• **WHAT IS BEING ASKED**
Print, unchanged, the line containing "r2SCAN results" along with all lines that follow it to the end of the listing.

• **DATA IN THIS EXERCISE**

DFT results

## AuCuAl2 [P21/m], (1 0 0) surface plane, 12.4 Å thick film
RPBE results
remark: doubtful: the k-mesh, or the interpolation on it, may be too coarse
average DOS within approximately ±0.2 eV of the Fermi level: 0.249 states/eV per atom

## InGa3S6 [R3]
PBE results
a-axis lattice constant: 6.327 Å
length of lattice vector c: 17.10 Å

## Si2SnGe [Pmm2], silicon-site indium (next to 4 Sn), 1 of 12 replaced
PBEsol results
substitutional energy: 0.5 eV

## TiSnSe4 [P-3m1]
PW91 results
remark: doubtful: it includes the strain energy of another functional's geometry
E_form: -0.7 eV atom⁻¹

## MgCdCl4 [C2/m]
PBE+D3 results
effective mass of electrons: 0.45 m_0

## Ga2Al3Sb4As [R3m]
PBE results
a-axis lattice constant: 4.335 Å
length of lattice vector c: 53.02 Å

## Zn3SeTe2 [P3m1]
PET-MAD-S 1.6 (machine-learned potential) results
shear modulus (VRH average): 25.77 GPa
polycrystalline Young's modulus (Hill): 66.04 GPa
elastic modulus C11: 88.73 GPa
elastic modulus C12: 32.36 GPa
elastic modulus C13: 28.23 GPa
elastic modulus C33: 97.50 GPa

## Al4PAs2Sb [P3m1], (11-20) surface plane, 10.2 Å thick film
r2SCAN results
CBM depth below vacuum: 3.8 eV

## WMoSi4 [Cmmm], (0 1 0) surface plane, 3.9 Å thick film
PBEsol results
E_vac − EF: 4.5 eV

## CoNiSi4 [R-3m], neutral H interstitial, 24-atom cell, from the pure elements
PBE results
remark: doubtful: it includes the strain energy of another functional's geometry
ΔEf: 1.3 eV

## PtCdAl4 [R-3m], (11-20) surface plane, 8.5 Å thick film
PBEsol results
theoretical Eg: 0.0 eV

## CSi3 [P3m1], silicon-site arsenic (next to 1 C), 1 of 27 replaced
GFN1-xTB (tight binding) results
average DOS within approximately ±0.4 eV of the Fermi level: 0.257 states/eV per atom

• **ANSWER SPACE**
r2SCAN results
CBM depth below vacuum: 3.8 eV

## WMoSi4 [Cmmm], (0 1 0) surface plane, 3.9 Å thick film
PBEsol results
E_vac − EF: 4.5 eV

## CoNiSi4 [R-3m], neutral H interstitial, 24-atom cell, from the pure elements
PBE results
remark: doubtful: it includes the strain energy of another functional's geometry
ΔEf: 1.3 eV

## PtCdAl4 [R-3m], (11-20) surface plane, 8.5 Å thick film
PBEsol results
theoretical Eg: 0.0 eV

## CSi3 [P3m1], silicon-site arsenic (next to 1 C), 1 of 27 replaced
GFN1-xTB (tight binding) results
average DOS within approximately ±0.4 eV of the Fermi level: 0.257 states/eV per atom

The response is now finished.